» Work required
Locate all lines in the data below that hold "unstrained" and show them.

=== Section Start ===

## orthorhombic ordered ScSe0.2S0.8 in Immm, -0.5% strain applied along the [100] axis
DFT (r2SCAN) results
density of states within about 0.2 eV of the Fermi level: 0.545 states/eV per atom
energy relative to the unstrained cell: 0.177 meV/atom
uniaxial stress, positive in tension: -0.571 GPa

## monoclinic GaB4AsSb4 in Cm, biaxially strained by -3.6% in the (001) plane, cell otherwise fixed
DFT (r2SCAN) results
density of states within about 0.2 eV of the Fermi level: 0.057 states/eV per atom
energy relative to the unstrained cell: 38.97 meV/atom
mean in-plane stress, positive in tension: -9.599 GPa

## cubic VAu3 in Pm-3m
r²SCAN+SOC results
density of states within about 0.2 eV of the Fermi level: 0.770 states/eV per atom
largest spin moment on one atom: 2.667 μB
largest orbital moment on one atom, in size: 0.043 μB

## rhombohedral In2Sn5 in R-3m
DFT (PBEsol) results
remark: doubtful
density of states within about 0.2 eV of the Fermi level: 0.457 states/eV per atom

## trigonal Ti2TaV3C4 in P-3m1
DFT (r2SCAN) results
density of states within about 0.2 eV of the Fermi level: 0.454 states/eV per atom
spin polarisation near the Fermi level: 20.63 %
largest spin moment on one atom: 0.863 μB

## tetragonal NiCu3Al in I4mm
SG4 results
density of states within about 0.2 eV of the Fermi level: 0.440 states/eV per atom

## orthorhombic Sc3Ga in Immm
DFT (PBEsol) results
density of states within about 0.2 eV of the Fermi level: 0.887 states/eV per atom
mean Fermi velocity: 2.694 10⁵ m/s
energy relative to the P63/mmc structure: -1.16 meV/atom

## L12 TiPd3 in Pm-3m, -1.2% uniaxial strain along [111]
DFT (PBEsol) results
density of states within about 0.2 eV of the Fermi level: 0.551 states/eV per atom
mean Fermi velocity: 2.099 10⁵ m/s
energy relative to the unstrained cell: 2.186 meV/atom
uniaxial stress, positive in tension: -3.948 GPa

## monoclinic CrFeIr2 in P2/m
optB88-vdW results
density of states within about 0.2 eV of the Fermi level: 0.965 states/eV per atom
spin polarisation near the Fermi level: 12.68 %
largest spin moment on one atom: 1.370 μB

## CuPt-ordered In2AsSb in R3m
DFT (PBEsol) results
density of states within about 0.2 eV of the Fermi level: 0.041 states/eV per atom

## tetragonal Ir3Co in I4/mmm, -1% strain applied along the [001] axis
hybrid DFT (HSE06) results
density of states within about 0.2 eV of the Fermi level: 0.526 states/eV per atom
spin polarisation near the Fermi level: -18.67 %
largest spin moment on one atom: 2.263 μB

## tetragonal ordered Zr0.5Ti0.5Pd in P4/mmm, (001) plane strained biaxially by -1%
HSE03 results
density of states within about 0.2 eV of the Fermi level: 0.661 states/eV per atom
mean Fermi velocity: 4.799 10⁵ m/s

=== Section End ===

» Reply to the task
energy relative to the unstrained cell: 0.177 meV/atom
energy relative to the unstrained cell: 38.97 meV/atom
energy relative to the unstrained cell: 2.186 meV/atom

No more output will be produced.